Task item:
Repeat, without any change, the entries presented below.

[Stored data]
{"compound": "Cr4GeS8", "space_group": "F-43m, no. 216", "method": "RPBE", "remark": "doubtful: the gap is so narrow that the bands may be crossed or inverted", "calculated band gap [eV]": 0.09}
{"compound": "SnO2", "space_group": "P42/mnm, no. 136", "system": "on the lattice of BiO2", "method": "PBEsol", "calculated band gap [eV]": 0.00, "experiment": "unstrained SnO2 (phase not stated): band gap 3.6 eV (macroscopic bulk)"}
{"compound": "AlBN2", "space_group": "Cm, no. 8", "method": "PBE", "calculated band gap [eV]": 2.29}
{"compound": "In2O", "space_group": "Pn-3m, no. 224", "system": "at 2 GPa", "method": "r2SCAN", "calculated band gap [eV]": 0.00}
{"compound": "HfSi4C5", "space_group": "P3m1, no. 156", "method": "PBE", "calculated band gap [eV]": 1.19}
{"compound": "HfSnPtSe6", "space_group": "P3m1, no. 156", "method": "r2SCAN", "remark": "doubtful: so small a gap may close between the k-points", "calculated band gap [eV]": 0.05}
{"compound": "Ge3N4", "space_group": "I-43d, no. 220", "method": "r2SCAN", "calculated band gap [eV]": 2.34}
{"compound": "In4GaAlAs6", "space_group": "Cm, no. 8", "method": "RPBE", "calculated band gap [eV]": 0.15}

Solution below:
{"compound": "Cr4GeS8", "space_group": "F-43m, no. 216", "method": "RPBE", "remark": "doubtful: the gap is so narrow that the bands may be crossed or inverted", "calculated band gap [eV]": 0.09}
{"compound": "SnO2", "space_group": "P42/mnm, no. 136", "system": "on the lattice of BiO2", "method": "PBEsol", "calculated band gap [eV]": 0.00, "experiment": "unstrained SnO2 (phase not stated): band gap 3.6 eV (macroscopic bulk)"}
{"compound": "AlBN2", "space_group": "Cm, no. 8", "method": "PBE", "calculated band gap [eV]": 2.29}
{"compound": "In2O", "space_group": "Pn-3m, no. 224", "system": "at 2 GPa", "method": "r2SCAN", "calculated band gap [eV]": 0.00}
{"compound": "HfSi4C5", "space_group": "P3m1, no. 156", "method": "PBE", "calculated band gap [eV]": 1.19}
{"compound": "HfSnPtSe6", "space_group": "P3m1, no. 156", "method": "r2SCAN", "remark": "doubtful: so small a gap may close between the k-points", "calculated band gap [eV]": 0.05}
{"compound": "Ge3N4", "space_group": "I-43d, no. 220", "method": "r2SCAN", "calculated band gap [eV]": 2.34}
{"compound": "In4GaAlAs6", "space_group": "Cm, no. 8", "method": "RPBE", "calculated band gap [eV]": 0.15}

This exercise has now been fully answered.